▸ WHAT TO PRODUCE
An identical copy of the records below is the expected result.

/---

## AlMn (Pm3̄m)
RPBE results
electronic density of states near the Fermi level (within about 0.2 eV): 0.980 states/eV per atom
Fermi-surface average of v_F: 2.612 10⁵ m/s
spin polarisation in the vicinity of the Fermi level: -80.25 %
largest atomic spin magnetic moment: 1.914 μ_B
measured: AlMn (τ, P4/mmm): ordered moment 1.94 μB (for Mn)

First-principles data

Task: estimate the DFT-PBE result for TaNbC in P3m1.
Answer: N(E) within ~0.4 eV of EF 0.363 states/eV per atom

Task: estimate the DFT-PBEsol result for NbCo2 in R-3m, rhombohedral (ε_biaxial = +0.5%, strain plane (111)).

\---

▸ WRITTEN SOLUTION
## AlMn (Pm3̄m)
RPBE results
electronic density of states near the Fermi level (within about 0.2 eV): 0.980 states/eV per atom
Fermi-surface average of v_F: 2.612 10⁵ m/s
spin polarisation in the vicinity of the Fermi level: -80.25 %
largest atomic spin magnetic moment: 1.914 μ_B
measured: AlMn (τ, P4/mmm): ordered moment 1.94 μB (for Mn)

First-principles data

Task: estimate the DFT-PBE result for TaNbC in P3m1.
Answer: N(E) within ~0.4 eV of EF 0.363 states/eV per atom

Task: estimate the DFT-PBEsol result for NbCo2 in R-3m, rhombohedral (ε_biaxial = +0.5%, strain plane (111)).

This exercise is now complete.